Assignment:
In the data below, work out how many lines include the string "replacing". Only the number should be given.

Supplied material: Begin

These calculated values have been blurred a little, so none is exact

1. zinc-blende GaSb [F-43m], interstitial H beside a missing Sb atom: approximate HSE06 (remark: v_Sb–H_i(-1) can rearrange into a lower defect; v_Sb–H_i can rearrange into a lower defect; v_Sb can rearrange into a lower defect; the host may rearrange around H_i(-1)) binding energy of the -1 complex 1.51 eV
2. polar orthorhombic HfO2, Ti on Hf's site next to a vacancy of Hf: approximate HSE06 (remark: Ti_Hf–v_Hf(-5) may not be converged; Ti_Hf–v_Hf can rearrange into a lower defect; v_Hf(-4) may not be converged; v_Hf can rearrange into a lower defect) stabilization energy of the pair in Ti_Hf(-1) + v_Hf(-4) → Ti_Hf–v_Hf(-5) -0.39 eV
3. monoclinic ZrO2 [P21/c], Ge_Zr-Nb_Zr pair: approximate HSE06 energy lowering upon pairing, Ge_Zr(-2) + Nb_Zr(+1) → Ge_Zr–Nb_Zr(-1) 0.47 eV
4. rutile GeO2, Si at a site normally held by Ge as a nearest neighbour of a vacancy on the Ge sublattice: approximate HSE06 (remark: Si_Ge–v_Ge can rearrange into a lower defect; v_Ge can rearrange into a lower defect) complex binding energy, Si_Ge(0) + v_Ge(-2) → Si_Ge–v_Ge(-2) 0.12 eV
5. alpha-Al2O3 [R-3c], Mg_Al-Si_Al complex: approximate HSE06 complex binding energy with E_F at mid-gap 0.24 eV
6. wurtzite AlN, nearest-neighbor pair of Y substituting for Al and C on the N site: approximate HSE06 (remark: C_N–Y_Al(+4) may not be converged; C_N(+4) may not be converged) binding energy of the +4 complex 0.96 eV
7. rock-salt MgO, interstitial He atom carrying total charge 0: approximate HSE06 migration barrier (in all three dimensions) 1.16 eV
8. 4H-SiC, O substituting for C next to a S atom occupying a C site: approximate HSE06 reaction energy gain for O_C(0) + S_C(+1) → O_C–S_C(+1) 1.14 eV
9. Ge [Fd-3m], interstitial Ag atom with charge +1, diamond-cubic: approximate HSE06 migration barrier (in all three dimensions) 0.43 eV
10. crystalline InGaZnO4, with Ga and Zn ordered in rows, Sn_int in the +2 charge state: approximate r2SCAN (remark: r2SCAN's barrier changed by -0.48 eV from the smaller supercell to the larger, so it may not be converged in the cell's size; In r2SCAN a form with the displaced host atom further from the guest, or the host further rearranged, lies up to 0.3 eV below the lowest compact form) long-range migration barrier (along [0 1 0]) 1.64 eV
11. fluorite CaF2, La on Ca's site next to a vacancy of Ca: approximate HSE06 (remark: the host may rearrange around La_Ca–v_Ca(+1); the host may rearrange around v_Ca(0)) binding energy (positive if they attract) (La_Ca(+1) + v_Ca(0) → La_Ca–v_Ca(+1)) 0.01 eV
12. wurtzite GaN, single C atom replacing Ga next to the C_Ga substitutional defect: approximate HSE06 transition level above valence band (-1/-2) 3.07 eV
13. zinc-blende AlAs, Te_As-V_Al pair: approximate HSE06 +1/0 level, VBM-referenced 0.06 eV
14. wurtzite ZnO, Al replacing a Zn atom next to F on the O site: approximate HSE06 binding energy (Fermi level at the valence band's top) -0.91 eV
15. silicon, As_Si-V_Si pair: approximate HSE06 binding energy when E_F lies at the valence band's top 0.37 eV
16. zircon-type ZrSiO4, substitutional nitrogen on the oxygen sublattice: approximate HSE06 (+2/+1) level measured from the valence band maximum 1.29 eV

Machine-learning estimates, not calculations

monoclinic Ga2O3, beryllium substitutional on gallium paired with an arsenic substitutional on oxygen
functional: ML-HSE06
remark: shallow levels aren't counted
acceptor level (0/−) above E_v: 2.95 eV

c-In2O3, tungsten substitutional on indium paired with a sulfur substitutional on oxygen
functional: surrogate HSE06
remark: shallow levels aren't counted
transition level (5+/3+) above E_v: 0.76 eV

Hf1 O4 Zr1 [Pc], silicon substitutional on zirconium paired with a lanthanum substitutional on zirconium, an ordered alloy
functional: ML-HSE06
remark: shallow levels aren't counted
double donor level (2+/+) above E_v: 0.44 eV

α-quartz SiO2 [P3_221], sulfur substitutional on oxygen paired with a beryllium substitutional on silicon
functional: ML-estimated HSE06
remark: shallow levels aren't counted
donor level (+/0) above E_v: 2.3 eV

Supplied material: End

Expected answer:
2